GOAL OF THE EXERCISE
This task calls for copying each line below that contains "Fermi".

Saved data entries
+++++

Computed values

[TASK] oxygen vacancy with adjacent nitrogen substitution (2 N for 2 O) close to the interface of amorphous SiO2 on amorphous InGaZnO4 (model 2), 0.5 Å into the a-InGaZnO4 from interface 2 (remark: one site in one model; one charge is only metastable; the glass itself may hold the carrier; the defect moves or rebonds away from this site; includes a wider rearrangement of the stack; the same calculation in HSE06 missed its lab check): thermodynamic charge-state transition energy (0/-2) measured from the valence band top of amorphous InGaZnO4 = 2.72 eV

{"compound": "orthorhombic Sr3Mg4Au4", "space_group": "#71", "system": "Pt substituting for Au (PtAu) (9-fold site), 1 out of 12", "method": "r2SCAN+SOC", "near-Fermi-level density of states (DOS, window half-width ≈ 0.4 eV) [states/eV per atom]": 0.446}
{"compound": "tetragonal ordered Hf0.5Ti0.5Rh3", "space_group": "#123", "method": "HISS", "near-Fermi-level density of states (DOS, window half-width ≈ 0.4 eV) [states/eV per atom]": 0.510}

| compound | system | functional | remark | result |
|---|---|---|---|---|
| Sr₂ZrO₄ in the Ruddlesden-Popper structure | film with 0% equibiaxial strain in the (001) plane, P42/ncm symmetry, Ruddlesden-Popper prototype cell axes, a ≤ b | DFT-LDA | not checked against measurements | cell parameter a 4.106 Å; cell parameter along the b axis 4.106 Å; c-axis lattice constant 12.280 Å; unit-cell volume per formula unit (V/Z) 103.51 Å3; mean bridging-anion bond angle between neighbouring octahedra 169.2 degrees |
| Mg+Ti co-substituted rocksalt AlN (cation-site fractions: 4.17% Mg, 4.17% Ti) | fully relaxed, single Al₄₄Mg₂Ti₂N₄₈ SQS | GGA-PBEsol | not checked against measurements | unit-cell parameter a 4.066 Å |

+++++

TASK OUTPUT
{"compound": "orthorhombic Sr3Mg4Au4", "space_group": "#71", "system": "Pt substituting for Au (PtAu) (9-fold site), 1 out of 12", "method": "r2SCAN+SOC", "near-Fermi-level density of states (DOS, window half-width ≈ 0.4 eV) [states/eV per atom]": 0.446}
{"compound": "tetragonal ordered Hf0.5Ti0.5Rh3", "space_group": "#123", "method": "HISS", "near-Fermi-level density of states (DOS, window half-width ≈ 0.4 eV) [states/eV per atom]": 0.510}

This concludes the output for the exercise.